WHAT IS EXPECTED:
The answer must be every line of the records below that contains the word "intermetallic".
====== RECORDS ======
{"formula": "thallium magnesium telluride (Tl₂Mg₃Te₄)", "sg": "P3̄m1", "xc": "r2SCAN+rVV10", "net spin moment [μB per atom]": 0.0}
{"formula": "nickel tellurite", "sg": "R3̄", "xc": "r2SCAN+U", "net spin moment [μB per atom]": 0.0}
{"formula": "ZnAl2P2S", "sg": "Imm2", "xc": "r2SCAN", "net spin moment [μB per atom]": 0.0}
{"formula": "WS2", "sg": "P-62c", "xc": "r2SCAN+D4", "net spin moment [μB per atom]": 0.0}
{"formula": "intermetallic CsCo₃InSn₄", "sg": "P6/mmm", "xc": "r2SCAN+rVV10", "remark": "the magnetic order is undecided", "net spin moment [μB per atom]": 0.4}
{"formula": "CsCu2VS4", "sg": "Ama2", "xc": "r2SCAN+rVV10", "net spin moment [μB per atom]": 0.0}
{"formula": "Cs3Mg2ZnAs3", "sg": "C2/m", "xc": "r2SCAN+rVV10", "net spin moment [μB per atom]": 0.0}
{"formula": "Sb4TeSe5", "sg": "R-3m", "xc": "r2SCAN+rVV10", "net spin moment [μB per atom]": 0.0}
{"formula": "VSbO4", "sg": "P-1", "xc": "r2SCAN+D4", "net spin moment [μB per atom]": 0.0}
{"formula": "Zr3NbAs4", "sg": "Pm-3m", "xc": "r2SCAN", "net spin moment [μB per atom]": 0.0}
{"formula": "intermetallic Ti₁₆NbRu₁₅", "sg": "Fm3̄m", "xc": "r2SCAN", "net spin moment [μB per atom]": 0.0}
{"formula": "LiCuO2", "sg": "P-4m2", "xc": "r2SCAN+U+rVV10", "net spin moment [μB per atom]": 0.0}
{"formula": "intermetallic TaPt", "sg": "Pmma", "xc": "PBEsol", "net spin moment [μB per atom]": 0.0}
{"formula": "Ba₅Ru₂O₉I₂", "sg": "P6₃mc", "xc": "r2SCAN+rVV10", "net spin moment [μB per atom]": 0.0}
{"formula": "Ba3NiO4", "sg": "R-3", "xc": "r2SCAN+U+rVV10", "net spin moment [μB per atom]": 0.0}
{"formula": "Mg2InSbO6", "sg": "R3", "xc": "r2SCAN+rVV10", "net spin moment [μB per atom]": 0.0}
======
====== RECORDS ======
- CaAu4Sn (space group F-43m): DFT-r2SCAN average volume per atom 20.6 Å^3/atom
======
EXERCISE SOLUTION:
{"formula": "intermetallic CsCo₃InSn₄", "sg": "P6/mmm", "xc": "r2SCAN+rVV10", "remark": "the magnetic order is undecided", "net spin moment [μB per atom]": 0.4}
{"formula": "intermetallic Ti₁₆NbRu₁₅", "sg": "Fm3̄m", "xc": "r2SCAN", "net spin moment [μB per atom]": 0.0}
{"formula": "intermetallic TaPt", "sg": "Pmma", "xc": "PBEsol", "net spin moment [μB per atom]": 0.0}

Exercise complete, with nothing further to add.